What needs to be done:
In the entries below, find each line with the string "lowest" and copy it.

Dataset entries
According to LDA on r2SCAN+rVV10 geometries, a tetragonal P4mm PbTiO3(001) ferroelectric capacitor with Pt(001) electrodes under short-circuit boundary conditions (17 cation planes thick, ending in PbO, fcc Pt strained to fit the film, abrupt single-domain model, with Sr in place of all the outermost cations at its top interface, polarized toward the top interface) (remark: not checked against measurements; carriers spilled into the film in r2SCAN+rVV10, so barriers and fields reflect a pinned band edge, not the interface) has an out-of-plane internal field E_int in the film (positive if parallel to the polarization) of -3.8 MV/cm.

According to rev-vdW-DF2, MoO(acac) adsorbed on the Mo(110) surface (acac: acetylacetonate) has a d_max(Mo-O) within the adsorbate of 2.07 angstrom.

At the DD-RSH-CAM level, N on Si's site in beta-MoSi2 [P6222] (remark: this charge state isn't settled) shows a d_min(N–Si), q = -1 of 1.72 angstrom, a displacement of N from the lattice site in charge state -1 of 1.20 angstrom, a d_min(N–Si), q = -3 of 1.72 angstrom, a displacement of N from the lattice site in charge state -3 of 1.80 angstrom, a d_min(N–Si), q = -5 of 1.73 angstrom and a displacement of N from the lattice site in charge state -5 of 1.74 angstrom.

At the transition-state theory on optB88-vdW//r2SCAN+rVV10 level, bis(ethylcyclopentadienyl)ruthenium adsorbed on a full inhibitor layer of C6H6 (bound by C6H6 → C6H6*; 2.5 per nm²) on bare Ru(0001) surface (10 Pa gas pressure, 1.57 nm² cell) (remark: not checked against measurements; with estimated vibrations) shows a log10 of the fractional coverage of physisorbed or chemisorbed intact molecules in equilibrium with the gas at 250 °C, not counting reactions of -6.0.

At the HSE06 on r2SCAN geometries level, the P42/mnm phase of SnO2 containing 1.7×10²¹ phosphorus atoms per cm³ in place of 6.25% of its tin atoms (neutral dopants on a regular lattice, r2SCAN cell of the dopant-free crystal, SOC off) (remark: not checked against measurements) shows a cell volume times rms matrix element of the dopant potential between conduction states separated by 0.82 Å⁻¹ and lying 1.90 eV from the band edge of 3 eV Å³.

At the ωB97X-D3(BJ) level, gaseous AlS⁻ (singlet, anion of: aluminium monosulfide) shows a Hirshfeld charge on Al of -0.26 e and a Hirshfeld charge on S of -0.74 e.

At the RPBE//rev-vdW-DF2 level, Ni(CH2CHCH2)(CH2CCH2)* → Ni(CH2CHCH2)* + CH2CCH2* on Ni-terminated δ-Ni2Si(100) (b < a < c) shows an activation energy from the adsorbed reactant of 0.53 eV.

According to r2SCAN on r2SCAN+rVV10 geometries, intact adsorbed BCl3 on α-cristobalite SiO2(101) with 4.9 single silanols per nm² (coverage 0.61 per nm²) has an adsorbate-induced vacuum level shift relative to the adsorbate-free surface of 0.54 eV.

According to vdW-DF2, Co(CO)3(NO) on p(2×2)-O/Ir(111), 0.25 ML O in fcc hollows (coverage 0.98 per nm², reacted: split into CoC2NO3 (on Ir) and CO (on Ir and O), 1 Co-C bond opened and 1 Co-O bond formed) (remark: not checked against measurements; other products may be lower) has an adsorption energy with surface reaction, referenced to the gas-phase molecule (exothermic negative) of -1.60 eV.

According to HSE06 (relaxed in HSE06), an interstitial O2 molecule in 3:1:1 amorphous In-Ga-Zn oxide (ratio In:Ga:Zn) (site by a void, relaxed structure for q = 0: triplet O2, zero metal coordination on each O) (remark: a learned potential made the glass; not checked against measurements, and a related check on crystals missed; one site in one model) has an effective correlation energy U of 0.04 eV.

At the HSE06 level, Cr diffusing interstitially in cubic diamond (C) (path: the lowest for long-range travel, charge 0) (remark: a rival form or path lies close; the same calculation in r2SCAN missed its lab check) shows a ΔP_min, lowest principal value of the transition-state elastic dipole tensor less the orientational average of the ground-state one (P > 0 for expansion) of -15.5 eV, an intermediate principal value of the saddle-point elastic dipole tensor relative to the orientation-averaged ground state (positive = expansive) of 9.0 eV and a maximum eigenvalue of the elastic dipole difference P_saddle − ⟨Pgs⟩, with ⟨ ⟩ the average over orientations (positive = expansive) of 14.0 eV.

According to rev-vdW-DF2 on r2SCAN+rVV10 geometries, one He atom in a-Ga2O3 (at the bottleneck of one simulation cell, within a ring of 5 Ga and 5 O, centered 1.7 Å from the nearest atom of the unperturbed glass, shortest contact He···O 1.98 Å) (remark: not checked against measurements; a learned potential made the glass) has an activation energy for permeation, from the gas phase to the top of the easiest path through the glass of 1.31 eV and a bottleneck energy of the easiest diffusion path through the glass, relative to the most stable site of 1.03 eV.

At the transition-state theory on ωB97M-V//r2SCAN+rVV10 level, the reaction SiCl2(g) + H* → SiHCl2* (insertion in a surface bond) at a surface Si atom on H-passivated 4H-SiC(11-20) (A = 1.07 nm² per surface cell) (remark: not checked against measurements) shows a common logarithm of the barrier-crossing frequency per free site, in s⁻¹, from the gas at 1 Torr and 1100 °C of -0.5, a common logarithm of the barrier-crossing frequency per free site, in s⁻¹, from the gas at 1 Torr and 1350 °C of -0.1, a common logarithm of the barrier-crossing frequency per free site, in s⁻¹, from the gas at 1 Torr and 1600 °C of 0.2, a log10[k(1100 °C)/s⁻¹], starting from the adsorbed state of 8.5, a log10[k(1350 °C)/s⁻¹], starting from the adsorbed state of 9.1 and a log10[k(1600 °C)/s⁻¹], starting from the adsorbed state of 9.5.

According to scalar-relativistic ωB97M-V, an isolated pair of neutral Ru and Cs atoms (lowest electronic state found, relative to the separate atoms) (remark: not checked against measurements) has a pair potential V(r) at r = 0.35 Å of 8994.0 eV, a pair potential V(r) at r = 0.4 Å of 6216.6 eV, a pair potential V(r) at r = 0.45 Å of 4493.7 eV, a pair potential V(r) at r = 0.5 Å of 3336.4 eV, a pair potential V(r) at r = 0.6 Å of 1898.4 eV and a pair potential V(r) at r = 0.7 Å of 1099.3 eV.

At the ωB97M-V//ωB97X-D3(BJ) level, the gas-phase dissociation YMe2(OH) → YMe2 + OH (remark: not checked against measurements) shows a dissociation energy at 0 K of 5.50 eV.

According to transition-state theory on PBE0-D3(BJ), the gas-phase reaction Nb(NtBu)(NEt2)3 → Nb(NtBu)(NHEt)(NEt2)2 + C2H4 (remark: not checked against measurements) has a log10 k∞ (s⁻¹) at 200 °C of -16.3, a log10 k∞ (s⁻¹) at 300 °C of -11.1 and a log10 k∞ (s⁻¹) at 400 °C of -7.4.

Your solution:
At the HSE06 level, Cr diffusing interstitially in cubic diamond (C) (path: the lowest for long-range travel, charge 0) (remark: a rival form or path lies close; the same calculation in r2SCAN missed its lab check) shows a ΔP_min, lowest principal value of the transition-state elastic dipole tensor less the orientational average of the ground-state one (P > 0 for expansion) of -15.5 eV, an intermediate principal value of the saddle-point elastic dipole tensor relative to the orientation-averaged ground state (positive = expansive) of 9.0 eV and a maximum eigenvalue of the elastic dipole difference P_saddle − ⟨Pgs⟩, with ⟨ ⟩ the average over orientations (positive = expansive) of 14.0 eV.
According to scalar-relativistic ωB97M-V, an isolated pair of neutral Ru and Cs atoms (lowest electronic state found, relative to the separate atoms) (remark: not checked against measurements) has a pair potential V(r) at r = 0.35 Å of 8994.0 eV, a pair potential V(r) at r = 0.4 Å of 6216.6 eV, a pair potential V(r) at r = 0.45 Å of 4493.7 eV, a pair potential V(r) at r = 0.5 Å of 3336.4 eV, a pair potential V(r) at r = 0.6 Å of 1898.4 eV and a pair potential V(r) at r = 0.7 Å of 1099.3 eV.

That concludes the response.